▶ [EXERCISE]: Return exactly the lines below, starting with the one that has "A: The DOS within ~0.4 eV of E_F is 0.796" and going on through the one that has "A: The DOS within ~0.4 eV of E_F is 0.278".

▶ [DATA SHOWN]:
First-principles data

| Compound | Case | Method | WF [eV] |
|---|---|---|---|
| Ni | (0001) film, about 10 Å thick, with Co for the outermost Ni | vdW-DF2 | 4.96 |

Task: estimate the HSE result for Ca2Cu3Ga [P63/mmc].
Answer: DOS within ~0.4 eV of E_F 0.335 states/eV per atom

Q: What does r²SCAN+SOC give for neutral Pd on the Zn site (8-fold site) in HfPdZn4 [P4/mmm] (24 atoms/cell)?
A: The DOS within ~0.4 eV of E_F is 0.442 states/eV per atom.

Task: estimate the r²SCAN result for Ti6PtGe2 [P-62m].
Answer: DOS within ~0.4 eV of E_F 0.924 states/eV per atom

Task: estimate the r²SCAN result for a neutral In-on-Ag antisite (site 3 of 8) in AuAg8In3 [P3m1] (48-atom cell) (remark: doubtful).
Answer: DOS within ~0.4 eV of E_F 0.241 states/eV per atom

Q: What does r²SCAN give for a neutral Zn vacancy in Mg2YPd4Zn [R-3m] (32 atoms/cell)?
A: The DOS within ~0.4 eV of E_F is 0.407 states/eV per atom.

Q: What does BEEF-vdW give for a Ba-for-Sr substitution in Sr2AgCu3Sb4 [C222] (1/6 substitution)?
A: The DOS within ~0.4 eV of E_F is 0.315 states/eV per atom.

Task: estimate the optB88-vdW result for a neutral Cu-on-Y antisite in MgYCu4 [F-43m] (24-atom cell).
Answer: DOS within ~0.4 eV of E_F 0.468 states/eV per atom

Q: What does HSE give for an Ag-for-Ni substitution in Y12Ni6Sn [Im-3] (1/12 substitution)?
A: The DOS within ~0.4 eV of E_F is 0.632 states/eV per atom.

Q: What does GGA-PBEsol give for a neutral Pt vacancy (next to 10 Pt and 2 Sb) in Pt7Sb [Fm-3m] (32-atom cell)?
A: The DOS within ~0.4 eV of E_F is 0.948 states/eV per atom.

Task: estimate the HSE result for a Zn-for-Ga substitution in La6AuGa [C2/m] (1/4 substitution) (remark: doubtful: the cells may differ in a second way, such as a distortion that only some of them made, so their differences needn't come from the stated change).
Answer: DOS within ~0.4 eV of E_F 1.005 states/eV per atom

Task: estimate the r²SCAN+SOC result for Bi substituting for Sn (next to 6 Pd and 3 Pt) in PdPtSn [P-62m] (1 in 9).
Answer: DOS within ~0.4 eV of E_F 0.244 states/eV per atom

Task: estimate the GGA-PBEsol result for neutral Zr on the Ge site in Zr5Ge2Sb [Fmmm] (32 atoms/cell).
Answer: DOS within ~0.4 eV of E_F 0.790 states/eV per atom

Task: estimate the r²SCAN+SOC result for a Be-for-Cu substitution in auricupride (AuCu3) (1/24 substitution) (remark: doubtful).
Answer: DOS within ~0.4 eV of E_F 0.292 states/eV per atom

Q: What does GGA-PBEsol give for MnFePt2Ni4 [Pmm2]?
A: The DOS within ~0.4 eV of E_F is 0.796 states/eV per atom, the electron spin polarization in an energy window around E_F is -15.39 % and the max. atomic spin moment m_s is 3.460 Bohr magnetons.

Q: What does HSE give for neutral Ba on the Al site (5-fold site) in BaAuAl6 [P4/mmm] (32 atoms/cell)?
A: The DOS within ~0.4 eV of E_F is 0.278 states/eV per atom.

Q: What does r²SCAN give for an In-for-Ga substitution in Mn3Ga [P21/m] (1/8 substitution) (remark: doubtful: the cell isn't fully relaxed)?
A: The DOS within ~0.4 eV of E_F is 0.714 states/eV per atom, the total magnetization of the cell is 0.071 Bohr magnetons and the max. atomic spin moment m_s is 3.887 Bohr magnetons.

==

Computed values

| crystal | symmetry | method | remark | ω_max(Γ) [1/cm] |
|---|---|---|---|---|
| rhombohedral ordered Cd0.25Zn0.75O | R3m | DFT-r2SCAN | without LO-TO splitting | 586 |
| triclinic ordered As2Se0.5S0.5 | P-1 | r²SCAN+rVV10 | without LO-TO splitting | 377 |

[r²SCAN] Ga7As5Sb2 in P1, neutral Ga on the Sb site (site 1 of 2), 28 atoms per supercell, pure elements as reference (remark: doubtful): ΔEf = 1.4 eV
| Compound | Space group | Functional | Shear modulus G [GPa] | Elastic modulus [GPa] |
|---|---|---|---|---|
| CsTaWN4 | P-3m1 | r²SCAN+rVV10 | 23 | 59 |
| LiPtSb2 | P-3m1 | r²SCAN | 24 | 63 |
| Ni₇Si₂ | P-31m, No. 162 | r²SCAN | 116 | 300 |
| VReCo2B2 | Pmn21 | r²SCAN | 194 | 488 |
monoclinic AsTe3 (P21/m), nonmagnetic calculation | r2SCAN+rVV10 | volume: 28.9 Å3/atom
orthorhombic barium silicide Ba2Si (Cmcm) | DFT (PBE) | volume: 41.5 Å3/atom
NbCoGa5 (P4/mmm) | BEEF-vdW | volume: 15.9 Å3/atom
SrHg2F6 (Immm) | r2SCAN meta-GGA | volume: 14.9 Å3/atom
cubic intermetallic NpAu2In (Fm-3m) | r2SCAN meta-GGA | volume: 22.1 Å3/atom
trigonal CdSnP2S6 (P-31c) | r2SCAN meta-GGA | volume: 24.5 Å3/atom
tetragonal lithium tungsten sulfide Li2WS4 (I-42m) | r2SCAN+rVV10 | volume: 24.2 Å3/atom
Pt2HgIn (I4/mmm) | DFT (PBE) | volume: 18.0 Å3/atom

▶ [EXERCISE ANSWER]:
A: The DOS within ~0.4 eV of E_F is 0.796 states/eV per atom, the electron spin polarization in an energy window around E_F is -15.39 % and the max. atomic spin moment m_s is 3.460 Bohr magnetons.

Q: What does HSE give for neutral Ba on the Al site (5-fold site) in BaAuAl6 [P4/mmm] (32 atoms/cell)?
A: The DOS within ~0.4 eV of E_F is 0.278 states/eV per atom.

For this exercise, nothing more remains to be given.